→ **Work instruction**
Your answer should be the lines below from the one with "N 6.466 6.251 12.91" to the one with "N -0.166 9.999 12.967", both included, given again exactly and with nothing added.

→ **Entries provided**
Si 1.654 2.197 13.035
N -0.08 2.329 13.002
N 4.612 2.547 12.994
N 8.663 2.709 12.973
Si 1.147 5.158 12.992
Si 8.1 5.965 13.003
N -2 6.224 12.976
Si -2.681 7.783 12.984
Si 7.661 8.836 13.01
Si 1.567 9.786 13.015
N -4.428 10.322 13.026
N 2.204 3.82 13.064
N 8.778 7.561 13.111
N 2.189 11.387 13.147
H -2.444 5.596 13.645
H 2.893 6.492 13.623
H -3.57 10.094 13.552
H -4.809 11.069 13.639
H 9.341 2.742 13.731
H -0.404 3.002 13.697
H 5.888 6.051 13.765
H 4.571 9.541 13.791
H -0.607 10.069 13.798
O 6.561 1.107 14.213
O 2.412 1.336 14.182
O 4.306 5.095 14.185
O -2.23 8.733 14.24
O 10.884 1.093 14.348
O 0.195 5.086 14.317
H -0.505 5.752 14.296
H 1.805 8.064 14.334
H 11.827 1.298 14.381
O 8.577 5.23 14.377
O 2.054 8.998 14.355
O 6.756 8.991 14.354
H 8.066 4.458 14.661
H 6.971 0.841 15.047
Hf 4.318 1.848 14.962
H 6.922 8.344 15.044
H 4.038 4.797 15.072
H -2.575 8.57 15.121
Cl 6.115 3.223 16.044
Cl -2.044 11.15 16.069
Cl 2.957 3.237 16.383

A slab (Cl4H36HfN60O9Si45), relaxed in r2SCAN+rVV10 with the first 60 atoms held:
155
Lattice="13.1581 0 0 -6.5791 11.3953 0 0 0 27.5" pbc="T T F"
H 10.907 0.976 6
H 6.859 1.361 6
H 1.971 1.461 6
H 4.328 4.775 6
H 0.28 5.159 6
H 8.55 5.26 6
H -2.251 8.573 6
H 6.859 8.958 6
H 1.971 9.058 6
H 4.546 1.866 6.36
H -0.657 2.727 6.36
H 9.268 3.005 6.359
H -2.033 5.664 6.36
H 5.922 6.525 6.36
H 2.69 6.803 6.359
H 4.546 9.463 6.36
H -0.657 10.323 6.36
H -3.89 10.602 6.359
N 8.772 0 7.197
Si 10.487 0.212 7.197
Si 7.731 1.378 7.197
Si 1.52 2.207 7.197
N -0.203 2.392 7.197
N 4.609 2.426 7.197
N 8.752 2.779 7.197
N 2.193 3.798 7.197
Si 3.908 4.011 7.197
Si 1.152 5.177 7.197
Si 8.099 6.006 7.197
N -1.97 6.225 7.197
N 6.376 6.19 7.197
N 2.173 6.577 7.197
N -4.386 7.597 7.197
Si -2.672 7.809 7.197
Si 7.731 8.975 7.197
Si 1.52 9.804 7.197
N -0.203 9.989 7.197
N 4.609 10.023 7.197
N -4.406 10.375 7.197
N 4.386 0 8.649
N 10.985 1.02 8.649
N 1.97 1.372 8.649
N 6.782 1.406 8.649
Si 5.059 1.591 8.649
Si -1.152 2.42 8.649
Si 9.251 3.586 8.649
N -2.193 3.798 8.649
N 4.406 4.818 8.649
N 0.203 5.205 8.649
N 8.549 5.171 8.649
Si -1.52 5.39 8.649
Si 5.427 6.218 8.649
Si 2.672 7.384 8.649
N 4.386 7.597 8.649
N -2.173 8.617 8.649
N 1.97 8.969 8.649
N 6.782 9.003 8.649
Si 5.059 9.188 8.649
Si -1.152 10.017 8.649
Si -3.908 11.183 8.649
Si 10.483 0.205 10.097
Si 7.742 1.391 10.098
Si 1.504 2.211 10.092
N -0.216 2.386 10.1
N 4.614 2.412 10.103
N 8.764 2.792 10.099
N 2.196 3.793 10.122
Si 3.915 4.005 10.102
Si 1.161 5.186 10.103
Si 8.09 6.002 10.096
N -1.954 6.216 10.106
N 6.364 6.202 10.097
N 2.183 6.587 10.098
N 8.771 7.595 10.104
Si -2.669 7.798 10.093
Si 7.731 8.969 10.096
Si 1.506 9.806 10.097
N -0.223 9.995 10.099
N 4.617 10.014 10.1
N -4.395 10.379 10.106
N 2.187 11.393 10.103
N 10.955 1.019 11.538
N 1.967 1.367 11.546
N 6.799 1.422 11.546
N 4.404 4.824 11.547
N 8.569 5.181 11.532
N -2.217 8.642 11.533
N 1.94 8.971 11.543
N 6.787 9.007 11.546
Si -3.882 11.216 11.519
Si 5.09 1.607 11.571
Si -1.165 2.395 11.565
Si 9.257 3.601 11.566
N 0.226 5.196 11.555
Si -1.493 5.385 11.573
Si 5.425 6.227 11.563
Si 2.659 7.404 11.565
Si 5.058 9.201 11.576
Si -1.153 10.002 11.565
N 4.392 0.006 11.686
N -2.182 3.794 11.662
N 4.377 7.608 11.659
N -0.133 2.361 12.93
N -1.938 6.299 12.939
N 6.466 6.251 12.91
Si 10.455 0.245 13.013
Si 7.726 1.362 13.017
Si 1.552 2.237 12.988
N 4.589 2.485 12.955
N 8.735 2.747 12.97
Si 3.908 4.051 13.006
Si 1.14 5.154 13.022
Si 8.149 5.998 13.005
N 2.158 6.533 12.965
Si -2.662 7.817 12.999
Si 7.646 8.82 13.022
Si 1.545 9.812 13.014
N -0.166 9.999 12.967
N 4.598 10.1 12.955
N -4.455 10.333 13.033
N 8.758 0.001 13.095
N 2.209 3.805 13.136
N -4.355 7.59 13.083
H 2.915 6.486 13.645
H -3.631 10.122 13.621
H -0.476 10.694 13.645
H -4.939 11.059 13.581
H 4.293 1.88 13.714
H 9.478 2.7 13.667
H -0.606 2.691 13.763
H -1.818 5.806 13.817
H 5.975 6.307 13.796
H 4.432 9.507 13.762
O 10.836 1.179 14.295
O 6.783 1.262 14.346
O 2.048 1.351 14.277
H 8.381 4.277 14.332
O 4.383 4.99 14.266
O 0.146 5.142 14.323
H 1.805 8.068 14.308
O -2.308 8.746 14.297
H -1.379 9.019 14.329
O 2.049 9.004 14.334
O 8.601 5.217 14.352
O 6.75 8.851 14.358
H 6.184 1.991 14.536
H 11.552 0.897 14.89
H 6.646 9.646 14.907
H 4.246 4.571 15.13
H 0.458 4.668 15.107
Cl 13.074 0.052 16.17
Hf 2.033 1.361 16.212
Cl 4.11 2.629 16.356
Cl 0.788 3.238 16.995
Cl -3.471 10.849 17.051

→ **Task output**
N 6.466 6.251 12.91
Si 10.455 0.245 13.013
Si 7.726 1.362 13.017
Si 1.552 2.237 12.988
N 4.589 2.485 12.955
N 8.735 2.747 12.97
Si 3.908 4.051 13.006
Si 1.14 5.154 13.022
Si 8.149 5.998 13.005
N 2.158 6.533 12.965
Si -2.662 7.817 12.999
Si 7.646 8.82 13.022
Si 1.545 9.812 13.014
N -0.166 9.999 12.967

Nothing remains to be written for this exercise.